* [TASK DETAILS]
Looking at the data below, state how many lines contain "orthorhombic". No other words are wanted.

* [Stored items from a collection]

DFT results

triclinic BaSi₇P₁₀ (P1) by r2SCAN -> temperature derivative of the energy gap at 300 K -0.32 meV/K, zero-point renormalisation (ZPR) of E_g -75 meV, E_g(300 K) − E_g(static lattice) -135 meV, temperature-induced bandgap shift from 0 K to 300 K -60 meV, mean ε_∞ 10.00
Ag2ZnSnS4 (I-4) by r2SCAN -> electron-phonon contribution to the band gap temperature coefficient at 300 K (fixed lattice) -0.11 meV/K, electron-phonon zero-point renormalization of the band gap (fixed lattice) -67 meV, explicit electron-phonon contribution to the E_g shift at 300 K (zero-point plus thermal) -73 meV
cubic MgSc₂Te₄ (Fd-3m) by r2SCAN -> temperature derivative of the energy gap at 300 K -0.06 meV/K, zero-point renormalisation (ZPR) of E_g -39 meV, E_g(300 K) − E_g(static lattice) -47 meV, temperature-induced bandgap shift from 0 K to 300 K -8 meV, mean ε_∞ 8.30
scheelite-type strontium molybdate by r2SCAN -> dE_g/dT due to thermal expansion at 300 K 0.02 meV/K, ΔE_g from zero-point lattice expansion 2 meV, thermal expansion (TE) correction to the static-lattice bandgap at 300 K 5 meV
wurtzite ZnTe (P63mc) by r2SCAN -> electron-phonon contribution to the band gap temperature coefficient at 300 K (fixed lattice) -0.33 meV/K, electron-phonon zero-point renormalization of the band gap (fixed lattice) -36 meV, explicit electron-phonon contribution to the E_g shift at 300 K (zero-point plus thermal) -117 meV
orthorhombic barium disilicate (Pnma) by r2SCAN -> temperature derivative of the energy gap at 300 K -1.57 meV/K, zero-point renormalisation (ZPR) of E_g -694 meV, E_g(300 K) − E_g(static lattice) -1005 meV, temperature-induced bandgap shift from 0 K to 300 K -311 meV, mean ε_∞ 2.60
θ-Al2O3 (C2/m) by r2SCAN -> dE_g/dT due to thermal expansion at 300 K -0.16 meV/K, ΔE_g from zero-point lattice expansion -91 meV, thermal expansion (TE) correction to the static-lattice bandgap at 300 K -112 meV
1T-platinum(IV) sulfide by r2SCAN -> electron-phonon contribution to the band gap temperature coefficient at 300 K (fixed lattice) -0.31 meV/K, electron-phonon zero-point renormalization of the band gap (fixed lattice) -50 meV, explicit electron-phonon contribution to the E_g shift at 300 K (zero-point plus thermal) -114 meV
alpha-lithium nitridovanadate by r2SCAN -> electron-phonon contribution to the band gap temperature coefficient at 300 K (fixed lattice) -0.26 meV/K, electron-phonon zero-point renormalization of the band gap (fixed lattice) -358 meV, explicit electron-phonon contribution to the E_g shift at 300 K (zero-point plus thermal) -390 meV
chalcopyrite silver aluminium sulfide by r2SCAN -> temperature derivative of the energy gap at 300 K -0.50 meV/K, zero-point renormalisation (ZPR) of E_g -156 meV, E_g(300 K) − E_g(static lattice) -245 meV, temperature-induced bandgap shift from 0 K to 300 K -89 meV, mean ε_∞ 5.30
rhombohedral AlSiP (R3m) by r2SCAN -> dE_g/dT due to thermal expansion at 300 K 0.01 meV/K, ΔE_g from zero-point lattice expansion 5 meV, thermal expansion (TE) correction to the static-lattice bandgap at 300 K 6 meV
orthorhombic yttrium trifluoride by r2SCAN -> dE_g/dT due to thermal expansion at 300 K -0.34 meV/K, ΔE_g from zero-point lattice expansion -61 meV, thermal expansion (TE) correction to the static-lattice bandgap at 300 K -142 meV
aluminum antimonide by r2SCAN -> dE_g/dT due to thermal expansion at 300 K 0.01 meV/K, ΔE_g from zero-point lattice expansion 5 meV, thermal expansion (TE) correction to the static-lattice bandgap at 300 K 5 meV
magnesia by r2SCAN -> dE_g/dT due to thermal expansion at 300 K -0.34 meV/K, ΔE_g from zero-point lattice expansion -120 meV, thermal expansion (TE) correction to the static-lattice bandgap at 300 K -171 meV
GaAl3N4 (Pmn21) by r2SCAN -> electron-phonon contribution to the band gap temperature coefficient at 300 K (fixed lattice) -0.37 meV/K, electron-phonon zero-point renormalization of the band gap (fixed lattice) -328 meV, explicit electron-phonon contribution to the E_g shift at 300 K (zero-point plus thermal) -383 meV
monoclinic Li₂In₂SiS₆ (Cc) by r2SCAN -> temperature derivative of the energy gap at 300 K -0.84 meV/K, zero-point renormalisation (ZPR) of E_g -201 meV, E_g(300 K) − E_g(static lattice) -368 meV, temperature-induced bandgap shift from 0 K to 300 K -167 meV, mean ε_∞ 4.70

* [RESPONSE TO THIS TASK]
2